| Work request |
Of the entries below, restate word for word only the section that runs from the line with "Li2Al2GeO6 (space group" to the line with "Within DFT-PBEsol, LaIr2Ga2", counting both ends.

| Record extracts |
Within DFT-PBEsol, CrAu2 intermetallic (space group Pnma) (external pressure of 6 GPa) is found to have a lattice parameter along the a axis of 4.859 Å, a lattice parameter b of 4.595 Å, a unit cell dimension c of 8.335 Å, a density of 15.91 g cm⁻³, a ⟨dNN⟩ of 2.741 Å and a shortest center-to-vertex distance in the Au coordination polyhedron of 2.723 Å.

Ga4P3Bi (space group I-42m) was studied in DFT-PBEsol, where its directionally averaged hole effective mass (harmonic mean) equals 0.106 m0, its modulus of rigidity (Hill average) equals 42.74 GPa, its VRH-averaged elastic modulus E equals 106.5 GPa, its elastic stiffness constant C11 equals 110.3 GPa and its elastic stiffness constant C12 equals 49.11 GPa.

Li2Al2GeO6 (space group C2/m) was studied in DFT-HSE06, where its computed Eg^dir equals 6.999 eV.

the rubidium thallium gold iodide RbTlAu2I4 (space group I222) was studied in DFT-HSE06, where its lattice parameter along the a axis equals 8.491 Å, its lattice parameter b equals 8.937 Å, its unit cell dimension c equals 9.203 Å, its density equals 5.666 g cm⁻³ and its ⟨dNN⟩ equals 2.842 Å.

Within DFT-PBEsol, Mg2ZnAl intermetallic (space group P4mm) is found to have an incompressibility of 52 GPa.

Within DFT-PBEsol, LaIr2Ga2 intermetallic (space group P4/nmm) is found to have a DOS within ~0.2 eV of EF of 0.453 states/eV per atom, a modulus of rigidity (Hill average) of 41.04 GPa, a VRH-averaged elastic modulus E of 112.7 GPa, an elastic stiffness constant C11 of 209.8 GPa, an elastic stiffness constant C12 of 99.45 GPa and an elastic stiffness constant C13 of 125.7 GPa.

NaSO4 (space group P-1) was studied in DFT-HSE06, where its absorption edge at α = 10 μm⁻¹ equals 8.001 eV, its R(589 nm) equals 4.086 %, its index of refraction at 589 nm equals 1.507, its imaginary part of the refractive index at 589 nm equals 0.000, its index of refraction at 193 nm equals 1.646 and its imaginary part of the refractive index at 193 nm equals 0.000.

Within LAK, PbMoF6 (space group I4/m) is found to have a magnetization M of 0.25 μB per atom.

| Exercise answer |
Li2Al2GeO6 (space group C2/m) was studied in DFT-HSE06, where its computed Eg^dir equals 6.999 eV.

the rubidium thallium gold iodide RbTlAu2I4 (space group I222) was studied in DFT-HSE06, where its lattice parameter along the a axis equals 8.491 Å, its lattice parameter b equals 8.937 Å, its unit cell dimension c equals 9.203 Å, its density equals 5.666 g cm⁻³ and its ⟨dNN⟩ equals 2.842 Å.

Within DFT-PBEsol, Mg2ZnAl intermetallic (space group P4mm) is found to have an incompressibility of 52 GPa.

Within DFT-PBEsol, LaIr2Ga2 intermetallic (space group P4/nmm) is found to have a DOS within ~0.2 eV of EF of 0.453 states/eV per atom, a modulus of rigidity (Hill average) of 41.04 GPa, a VRH-averaged elastic modulus E of 112.7 GPa, an elastic stiffness constant C11 of 209.8 GPa, an elastic stiffness constant C12 of 99.45 GPa and an elastic stiffness constant C13 of 125.7 GPa.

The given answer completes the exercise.